(What to work on)
When you reach the records, transcribe each one exactly.

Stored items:

{"compound": "La3HfN", "space_group": "Pm-3m", "system": "(110) surface", "method": "ML-r2SCAN meta-GGA", "work function [eV]": 2.5}
{"compound": "Pd8ZnIn2", "space_group": "C2/m", "system": "(010) surface", "method": "ML-r2SCAN meta-GGA", "work function [eV]": 4.7}
{"compound": "CoZn2", "space_group": "Cmcm", "system": "(131) surface", "method": "ML-r2SCAN meta-GGA", "work function [eV]": 4.6}
{"compound": "HoRu4B4", "space_group": "I41/acd, tetragonal", "system": "(110) slab", "method": "ML-r2SCAN meta-GGA", "work function [eV]": 3.9}
{"compound": "AcCrGe3", "space_group": "P63/mmc, hexagonal", "system": "(0001) slab", "method": "ML-r2SCAN+rVV10", "work function [eV]": 3.6}
{"compound": "Cs2Th2Cu4Sn5", "space_group": "P-6", "system": "(21-31) surface", "method": "ML-r2SCAN+rVV10", "work function [eV]": 3.3}
{"compound": "Y4Zr2GaIr2", "space_group": "P4/mmm", "system": "(001) surface", "method": "ML-r2SCAN meta-GGA", "work function [eV]": 3.6}
{"compound": "HfNbNi", "space_group": "Fmmm, orthorhombic", "system": "(011) slab", "method": "ML-r2SCAN meta-GGA", "work function [eV]": 3.8}
{"compound": "Mg4AgZn3", "space_group": "R-3m", "system": "(10-11) surface", "method": "ML-r2SCAN+rVV10", "work function [eV]": 3.9}
{"compound": "Zr2TiAl3", "space_group": "P4/mmm, tetragonal", "system": "(110) slab", "method": "ML-r2SCAN meta-GGA", "work function [eV]": 3.9}
{"compound": "Sr3Sn2IrS9", "space_group": "Cmce", "system": "(110) surface", "method": "ML-r2SCAN meta-GGA", "work function [eV]": 5.1}
{"compound": "IrB2", "space_group": "P6/mmm, hexagonal", "system": "(21-30) slab", "method": "ML-r2SCAN meta-GGA", "work function [eV]": 5.1}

(Written solution)
{"compound": "La3HfN", "space_group": "Pm-3m", "system": "(110) surface", "method": "ML-r2SCAN meta-GGA", "work function [eV]": 2.5}
{"compound": "Pd8ZnIn2", "space_group": "C2/m", "system": "(010) surface", "method": "ML-r2SCAN meta-GGA", "work function [eV]": 4.7}
{"compound": "CoZn2", "space_group": "Cmcm", "system": "(131) surface", "method": "ML-r2SCAN meta-GGA", "work function [eV]": 4.6}
{"compound": "HoRu4B4", "space_group": "I41/acd, tetragonal", "system": "(110) slab", "method": "ML-r2SCAN meta-GGA", "work function [eV]": 3.9}
{"compound": "AcCrGe3", "space_group": "P63/mmc, hexagonal", "system": "(0001) slab", "method": "ML-r2SCAN+rVV10", "work function [eV]": 3.6}
{"compound": "Cs2Th2Cu4Sn5", "space_group": "P-6", "system": "(21-31) surface", "method": "ML-r2SCAN+rVV10", "work function [eV]": 3.3}
{"compound": "Y4Zr2GaIr2", "space_group": "P4/mmm", "system": "(001) surface", "method": "ML-r2SCAN meta-GGA", "work function [eV]": 3.6}
{"compound": "HfNbNi", "space_group": "Fmmm, orthorhombic", "system": "(011) slab", "method": "ML-r2SCAN meta-GGA", "work function [eV]": 3.8}
{"compound": "Mg4AgZn3", "space_group": "R-3m", "system": "(10-11) surface", "method": "ML-r2SCAN+rVV10", "work function [eV]": 3.9}
{"compound": "Zr2TiAl3", "space_group": "P4/mmm, tetragonal", "system": "(110) slab", "method": "ML-r2SCAN meta-GGA", "work function [eV]": 3.9}
{"compound": "Sr3Sn2IrS9", "space_group": "Cmce", "system": "(110) surface", "method": "ML-r2SCAN meta-GGA", "work function [eV]": 5.1}
{"compound": "IrB2", "space_group": "P6/mmm, hexagonal", "system": "(21-30) slab", "method": "ML-r2SCAN meta-GGA", "work function [eV]": 5.1}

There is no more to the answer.